TASK DETAILS:
Give the lines below again exactly, starting with the line that holds "Al -8.054 0.192 11.416" and going on through the line that holds "N -0.44 6.277 17.735".

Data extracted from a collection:
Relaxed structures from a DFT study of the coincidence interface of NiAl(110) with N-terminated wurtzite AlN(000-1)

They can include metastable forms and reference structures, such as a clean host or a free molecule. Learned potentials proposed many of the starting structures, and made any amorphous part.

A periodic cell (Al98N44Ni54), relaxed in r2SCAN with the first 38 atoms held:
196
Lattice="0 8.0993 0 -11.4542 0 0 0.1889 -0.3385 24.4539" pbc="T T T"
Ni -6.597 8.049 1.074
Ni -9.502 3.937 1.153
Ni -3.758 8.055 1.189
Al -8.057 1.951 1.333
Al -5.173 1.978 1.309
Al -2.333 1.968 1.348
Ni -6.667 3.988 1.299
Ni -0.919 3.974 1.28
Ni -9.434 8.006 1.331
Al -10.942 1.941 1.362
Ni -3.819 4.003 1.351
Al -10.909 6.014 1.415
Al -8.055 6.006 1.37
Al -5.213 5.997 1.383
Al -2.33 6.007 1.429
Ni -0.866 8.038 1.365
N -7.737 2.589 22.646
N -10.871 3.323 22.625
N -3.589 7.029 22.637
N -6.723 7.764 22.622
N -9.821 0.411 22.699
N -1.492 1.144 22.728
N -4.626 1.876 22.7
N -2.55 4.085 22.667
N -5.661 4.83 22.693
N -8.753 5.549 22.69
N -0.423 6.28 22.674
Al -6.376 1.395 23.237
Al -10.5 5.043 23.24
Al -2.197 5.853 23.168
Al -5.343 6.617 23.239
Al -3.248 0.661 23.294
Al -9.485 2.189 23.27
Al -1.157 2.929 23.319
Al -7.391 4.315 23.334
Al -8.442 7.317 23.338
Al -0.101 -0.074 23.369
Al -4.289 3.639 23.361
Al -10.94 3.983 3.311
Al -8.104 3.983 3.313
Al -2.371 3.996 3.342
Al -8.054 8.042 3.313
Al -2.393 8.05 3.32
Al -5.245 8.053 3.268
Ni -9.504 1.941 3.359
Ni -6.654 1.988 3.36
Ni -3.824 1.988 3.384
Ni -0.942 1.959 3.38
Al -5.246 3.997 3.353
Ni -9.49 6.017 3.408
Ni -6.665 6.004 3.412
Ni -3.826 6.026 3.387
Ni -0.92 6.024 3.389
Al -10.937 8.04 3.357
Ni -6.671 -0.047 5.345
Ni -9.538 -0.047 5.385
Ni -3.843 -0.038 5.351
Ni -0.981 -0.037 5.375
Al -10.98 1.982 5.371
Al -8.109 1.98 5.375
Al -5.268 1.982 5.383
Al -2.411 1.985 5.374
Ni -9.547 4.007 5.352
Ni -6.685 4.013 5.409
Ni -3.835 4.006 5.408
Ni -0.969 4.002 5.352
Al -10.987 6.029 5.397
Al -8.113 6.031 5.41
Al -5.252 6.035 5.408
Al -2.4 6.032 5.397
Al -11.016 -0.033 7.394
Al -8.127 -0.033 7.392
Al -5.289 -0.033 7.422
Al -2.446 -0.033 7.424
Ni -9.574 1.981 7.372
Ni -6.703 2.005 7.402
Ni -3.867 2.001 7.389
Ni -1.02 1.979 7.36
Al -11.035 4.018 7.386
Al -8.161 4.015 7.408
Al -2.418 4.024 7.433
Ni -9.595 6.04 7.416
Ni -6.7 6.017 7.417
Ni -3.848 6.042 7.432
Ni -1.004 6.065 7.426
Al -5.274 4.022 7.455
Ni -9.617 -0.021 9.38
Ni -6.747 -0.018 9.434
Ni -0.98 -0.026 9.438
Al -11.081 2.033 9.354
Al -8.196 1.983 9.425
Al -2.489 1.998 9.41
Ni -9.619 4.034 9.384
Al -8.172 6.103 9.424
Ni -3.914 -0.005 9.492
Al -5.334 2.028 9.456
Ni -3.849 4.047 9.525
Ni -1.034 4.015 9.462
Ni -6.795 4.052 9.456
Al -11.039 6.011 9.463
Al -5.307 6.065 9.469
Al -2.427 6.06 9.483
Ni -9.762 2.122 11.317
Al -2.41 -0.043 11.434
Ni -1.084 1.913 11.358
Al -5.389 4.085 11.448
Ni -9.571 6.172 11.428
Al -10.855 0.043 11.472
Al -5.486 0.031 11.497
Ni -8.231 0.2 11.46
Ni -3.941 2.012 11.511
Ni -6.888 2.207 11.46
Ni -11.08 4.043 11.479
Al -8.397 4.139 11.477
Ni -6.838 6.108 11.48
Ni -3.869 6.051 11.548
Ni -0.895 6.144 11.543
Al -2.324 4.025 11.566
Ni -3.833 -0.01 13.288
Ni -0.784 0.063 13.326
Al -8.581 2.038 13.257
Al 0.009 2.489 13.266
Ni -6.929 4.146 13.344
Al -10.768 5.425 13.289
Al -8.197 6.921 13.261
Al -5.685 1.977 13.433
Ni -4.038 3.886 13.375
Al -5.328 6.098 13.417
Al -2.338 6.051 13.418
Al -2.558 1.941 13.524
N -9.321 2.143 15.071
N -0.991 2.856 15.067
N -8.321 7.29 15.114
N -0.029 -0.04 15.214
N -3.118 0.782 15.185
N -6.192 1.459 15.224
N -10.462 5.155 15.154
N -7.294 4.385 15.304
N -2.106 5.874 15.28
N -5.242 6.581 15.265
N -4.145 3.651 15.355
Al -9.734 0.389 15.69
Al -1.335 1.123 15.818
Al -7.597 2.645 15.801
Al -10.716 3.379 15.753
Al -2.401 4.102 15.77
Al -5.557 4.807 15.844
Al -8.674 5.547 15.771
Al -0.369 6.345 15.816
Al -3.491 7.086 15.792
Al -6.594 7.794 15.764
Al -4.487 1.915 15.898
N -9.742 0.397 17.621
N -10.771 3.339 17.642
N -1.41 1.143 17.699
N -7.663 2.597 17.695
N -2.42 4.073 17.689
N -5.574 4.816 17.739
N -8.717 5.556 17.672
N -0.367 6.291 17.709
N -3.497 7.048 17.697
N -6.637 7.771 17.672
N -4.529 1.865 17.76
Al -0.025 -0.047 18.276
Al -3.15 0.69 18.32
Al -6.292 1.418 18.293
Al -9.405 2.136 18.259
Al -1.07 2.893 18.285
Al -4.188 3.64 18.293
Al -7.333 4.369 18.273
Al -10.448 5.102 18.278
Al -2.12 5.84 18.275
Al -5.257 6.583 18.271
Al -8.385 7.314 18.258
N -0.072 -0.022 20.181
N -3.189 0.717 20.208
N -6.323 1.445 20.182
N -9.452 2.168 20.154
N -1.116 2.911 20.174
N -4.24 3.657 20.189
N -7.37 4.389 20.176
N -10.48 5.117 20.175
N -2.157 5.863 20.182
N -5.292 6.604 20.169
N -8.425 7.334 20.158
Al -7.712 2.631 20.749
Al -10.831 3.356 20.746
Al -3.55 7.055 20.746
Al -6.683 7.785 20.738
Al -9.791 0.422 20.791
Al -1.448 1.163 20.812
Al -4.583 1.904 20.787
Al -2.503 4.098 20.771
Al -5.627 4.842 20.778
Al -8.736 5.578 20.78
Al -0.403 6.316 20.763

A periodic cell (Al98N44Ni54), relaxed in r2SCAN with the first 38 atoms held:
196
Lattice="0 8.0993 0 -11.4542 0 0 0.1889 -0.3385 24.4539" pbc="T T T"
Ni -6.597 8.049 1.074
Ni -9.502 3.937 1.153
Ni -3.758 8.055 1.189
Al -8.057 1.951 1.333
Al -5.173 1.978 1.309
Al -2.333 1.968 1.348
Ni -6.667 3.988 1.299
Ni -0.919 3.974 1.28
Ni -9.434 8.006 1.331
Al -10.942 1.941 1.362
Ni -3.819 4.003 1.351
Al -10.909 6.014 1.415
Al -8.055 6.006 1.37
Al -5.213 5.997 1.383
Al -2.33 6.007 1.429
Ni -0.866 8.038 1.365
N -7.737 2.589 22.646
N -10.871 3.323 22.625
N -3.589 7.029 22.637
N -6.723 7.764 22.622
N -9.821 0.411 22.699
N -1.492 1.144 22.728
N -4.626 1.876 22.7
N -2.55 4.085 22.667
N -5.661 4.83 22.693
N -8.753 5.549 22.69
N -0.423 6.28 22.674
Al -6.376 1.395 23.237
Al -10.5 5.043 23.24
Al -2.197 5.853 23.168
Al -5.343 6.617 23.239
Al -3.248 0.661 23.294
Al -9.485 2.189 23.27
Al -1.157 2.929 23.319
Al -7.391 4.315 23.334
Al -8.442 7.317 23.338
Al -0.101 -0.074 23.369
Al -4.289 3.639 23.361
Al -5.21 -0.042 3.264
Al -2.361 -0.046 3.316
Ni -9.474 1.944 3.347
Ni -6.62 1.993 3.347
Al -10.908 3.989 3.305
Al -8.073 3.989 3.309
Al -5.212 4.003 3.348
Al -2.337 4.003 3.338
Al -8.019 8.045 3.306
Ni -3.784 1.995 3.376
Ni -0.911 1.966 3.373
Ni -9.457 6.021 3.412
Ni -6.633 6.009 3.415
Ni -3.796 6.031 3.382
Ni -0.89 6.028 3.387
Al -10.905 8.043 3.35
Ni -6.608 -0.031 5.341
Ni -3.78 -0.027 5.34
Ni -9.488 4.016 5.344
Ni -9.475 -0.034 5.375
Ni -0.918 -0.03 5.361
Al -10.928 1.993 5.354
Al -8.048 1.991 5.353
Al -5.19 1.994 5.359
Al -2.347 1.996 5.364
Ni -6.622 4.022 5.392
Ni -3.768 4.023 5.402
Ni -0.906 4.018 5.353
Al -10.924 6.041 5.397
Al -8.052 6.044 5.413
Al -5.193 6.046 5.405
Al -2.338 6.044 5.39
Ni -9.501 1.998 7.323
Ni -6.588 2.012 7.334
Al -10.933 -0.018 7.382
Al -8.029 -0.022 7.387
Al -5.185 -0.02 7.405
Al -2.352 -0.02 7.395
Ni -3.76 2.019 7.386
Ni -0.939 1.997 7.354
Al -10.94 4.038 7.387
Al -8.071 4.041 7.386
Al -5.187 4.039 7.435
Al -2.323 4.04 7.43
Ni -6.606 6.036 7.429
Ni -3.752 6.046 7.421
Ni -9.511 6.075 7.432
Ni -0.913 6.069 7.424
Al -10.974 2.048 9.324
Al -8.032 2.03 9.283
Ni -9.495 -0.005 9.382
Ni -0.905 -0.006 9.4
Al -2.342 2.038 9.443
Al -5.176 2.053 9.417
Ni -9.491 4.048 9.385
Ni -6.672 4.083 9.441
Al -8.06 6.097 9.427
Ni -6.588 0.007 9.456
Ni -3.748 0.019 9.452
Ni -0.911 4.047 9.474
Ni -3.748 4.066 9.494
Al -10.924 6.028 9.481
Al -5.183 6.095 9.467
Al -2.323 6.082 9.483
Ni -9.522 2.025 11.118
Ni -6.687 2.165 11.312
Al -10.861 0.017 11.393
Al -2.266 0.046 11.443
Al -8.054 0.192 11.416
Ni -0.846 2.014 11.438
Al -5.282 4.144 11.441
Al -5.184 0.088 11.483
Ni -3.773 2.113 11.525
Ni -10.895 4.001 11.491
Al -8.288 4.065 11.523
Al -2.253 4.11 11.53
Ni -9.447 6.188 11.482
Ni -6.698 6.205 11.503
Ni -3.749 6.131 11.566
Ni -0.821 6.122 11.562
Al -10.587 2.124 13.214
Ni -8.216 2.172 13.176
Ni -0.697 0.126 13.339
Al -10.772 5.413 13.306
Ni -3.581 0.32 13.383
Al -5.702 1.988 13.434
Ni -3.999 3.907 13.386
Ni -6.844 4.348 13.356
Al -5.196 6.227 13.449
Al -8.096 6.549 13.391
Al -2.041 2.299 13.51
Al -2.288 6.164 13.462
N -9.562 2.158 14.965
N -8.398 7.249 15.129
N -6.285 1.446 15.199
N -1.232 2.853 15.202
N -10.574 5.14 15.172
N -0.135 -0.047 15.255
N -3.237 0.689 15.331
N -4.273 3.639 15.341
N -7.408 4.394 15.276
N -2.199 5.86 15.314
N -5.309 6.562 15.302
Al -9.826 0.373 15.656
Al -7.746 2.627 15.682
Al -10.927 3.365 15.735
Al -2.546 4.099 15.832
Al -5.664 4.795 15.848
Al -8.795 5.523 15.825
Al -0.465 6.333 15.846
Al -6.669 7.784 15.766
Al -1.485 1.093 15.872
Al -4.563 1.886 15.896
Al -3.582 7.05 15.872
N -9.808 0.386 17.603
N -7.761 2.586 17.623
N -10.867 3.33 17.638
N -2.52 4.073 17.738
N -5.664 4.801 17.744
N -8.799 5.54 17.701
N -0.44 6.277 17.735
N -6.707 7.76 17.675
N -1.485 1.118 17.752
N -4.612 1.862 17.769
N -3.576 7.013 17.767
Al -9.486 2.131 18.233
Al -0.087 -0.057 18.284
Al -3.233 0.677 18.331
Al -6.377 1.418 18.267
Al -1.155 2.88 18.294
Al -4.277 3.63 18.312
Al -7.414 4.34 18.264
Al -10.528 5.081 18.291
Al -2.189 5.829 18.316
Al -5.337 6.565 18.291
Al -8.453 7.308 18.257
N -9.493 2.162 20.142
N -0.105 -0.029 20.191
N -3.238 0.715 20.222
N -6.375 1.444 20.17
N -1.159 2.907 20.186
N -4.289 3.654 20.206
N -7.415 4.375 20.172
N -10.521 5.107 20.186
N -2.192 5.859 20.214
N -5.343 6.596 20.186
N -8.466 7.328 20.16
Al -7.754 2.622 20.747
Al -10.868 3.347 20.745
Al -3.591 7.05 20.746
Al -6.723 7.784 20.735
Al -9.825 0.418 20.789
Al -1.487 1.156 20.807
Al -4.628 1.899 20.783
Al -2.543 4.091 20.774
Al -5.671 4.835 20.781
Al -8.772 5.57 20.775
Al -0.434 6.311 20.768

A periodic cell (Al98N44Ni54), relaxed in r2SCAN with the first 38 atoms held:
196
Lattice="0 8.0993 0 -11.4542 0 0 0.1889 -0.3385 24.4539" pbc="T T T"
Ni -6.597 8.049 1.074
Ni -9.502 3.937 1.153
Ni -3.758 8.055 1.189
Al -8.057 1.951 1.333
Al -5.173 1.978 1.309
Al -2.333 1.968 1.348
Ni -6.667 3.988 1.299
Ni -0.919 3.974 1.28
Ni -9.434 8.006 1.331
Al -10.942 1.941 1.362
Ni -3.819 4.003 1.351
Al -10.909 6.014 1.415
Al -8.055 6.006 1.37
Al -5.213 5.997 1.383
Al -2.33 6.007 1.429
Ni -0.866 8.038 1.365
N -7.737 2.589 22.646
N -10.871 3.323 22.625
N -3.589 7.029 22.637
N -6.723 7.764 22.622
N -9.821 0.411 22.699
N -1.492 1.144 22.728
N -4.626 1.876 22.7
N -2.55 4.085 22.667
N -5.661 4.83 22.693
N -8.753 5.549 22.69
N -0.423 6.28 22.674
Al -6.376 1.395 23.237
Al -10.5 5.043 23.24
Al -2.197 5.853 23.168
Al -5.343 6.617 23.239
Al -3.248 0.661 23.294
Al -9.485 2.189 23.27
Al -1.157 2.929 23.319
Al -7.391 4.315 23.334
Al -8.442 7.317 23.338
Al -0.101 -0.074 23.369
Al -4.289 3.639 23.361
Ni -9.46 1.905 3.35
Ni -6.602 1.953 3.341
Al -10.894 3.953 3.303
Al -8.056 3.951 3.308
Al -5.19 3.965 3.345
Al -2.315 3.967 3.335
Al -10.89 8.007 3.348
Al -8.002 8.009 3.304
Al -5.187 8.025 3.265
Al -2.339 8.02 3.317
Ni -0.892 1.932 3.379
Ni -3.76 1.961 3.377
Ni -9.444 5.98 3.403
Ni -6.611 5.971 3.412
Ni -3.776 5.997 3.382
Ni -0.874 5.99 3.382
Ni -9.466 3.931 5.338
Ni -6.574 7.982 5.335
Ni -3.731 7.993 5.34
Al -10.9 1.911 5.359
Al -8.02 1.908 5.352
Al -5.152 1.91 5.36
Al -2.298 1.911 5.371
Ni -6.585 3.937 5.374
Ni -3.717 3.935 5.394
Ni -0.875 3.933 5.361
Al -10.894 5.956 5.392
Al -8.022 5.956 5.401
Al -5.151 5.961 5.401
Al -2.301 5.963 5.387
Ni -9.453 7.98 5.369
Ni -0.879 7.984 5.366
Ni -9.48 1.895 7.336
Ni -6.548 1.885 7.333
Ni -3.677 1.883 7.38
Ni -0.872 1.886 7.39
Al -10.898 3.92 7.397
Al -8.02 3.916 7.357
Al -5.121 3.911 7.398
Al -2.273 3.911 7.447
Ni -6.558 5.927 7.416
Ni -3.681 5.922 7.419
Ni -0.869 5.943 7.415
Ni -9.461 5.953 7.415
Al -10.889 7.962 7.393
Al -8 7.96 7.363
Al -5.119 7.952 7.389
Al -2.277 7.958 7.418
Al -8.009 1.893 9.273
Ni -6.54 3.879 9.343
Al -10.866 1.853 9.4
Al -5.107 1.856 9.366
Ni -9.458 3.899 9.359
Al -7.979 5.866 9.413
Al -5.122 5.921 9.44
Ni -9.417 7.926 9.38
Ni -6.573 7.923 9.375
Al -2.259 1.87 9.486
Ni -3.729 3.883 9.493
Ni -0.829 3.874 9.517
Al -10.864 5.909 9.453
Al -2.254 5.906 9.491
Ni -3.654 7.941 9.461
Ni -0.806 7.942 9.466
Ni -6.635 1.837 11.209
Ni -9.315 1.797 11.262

YOUR SOLUTION:
Al -8.054 0.192 11.416
Ni -0.846 2.014 11.438
Al -5.282 4.144 11.441
Al -5.184 0.088 11.483
Ni -3.773 2.113 11.525
Ni -10.895 4.001 11.491
Al -8.288 4.065 11.523
Al -2.253 4.11 11.53
Ni -9.447 6.188 11.482
Ni -6.698 6.205 11.503
Ni -3.749 6.131 11.566
Ni -0.821 6.122 11.562
Al -10.587 2.124 13.214
Ni -8.216 2.172 13.176
Ni -0.697 0.126 13.339
Al -10.772 5.413 13.306
Ni -3.581 0.32 13.383
Al -5.702 1.988 13.434
Ni -3.999 3.907 13.386
Ni -6.844 4.348 13.356
Al -5.196 6.227 13.449
Al -8.096 6.549 13.391
Al -2.041 2.299 13.51
Al -2.288 6.164 13.462
N -9.562 2.158 14.965
N -8.398 7.249 15.129
N -6.285 1.446 15.199
N -1.232 2.853 15.202
N -10.574 5.14 15.172
N -0.135 -0.047 15.255
N -3.237 0.689 15.331
N -4.273 3.639 15.341
N -7.408 4.394 15.276
N -2.199 5.86 15.314
N -5.309 6.562 15.302
Al -9.826 0.373 15.656
Al -7.746 2.627 15.682
Al -10.927 3.365 15.735
Al -2.546 4.099 15.832
Al -5.664 4.795 15.848
Al -8.795 5.523 15.825
Al -0.465 6.333 15.846
Al -6.669 7.784 15.766
Al -1.485 1.093 15.872
Al -4.563 1.886 15.896
Al -3.582 7.05 15.872
N -9.808 0.386 17.603
N -7.761 2.586 17.623
N -10.867 3.33 17.638
N -2.52 4.073 17.738
N -5.664 4.801 17.744
N -8.799 5.54 17.701
N -0.44 6.277 17.735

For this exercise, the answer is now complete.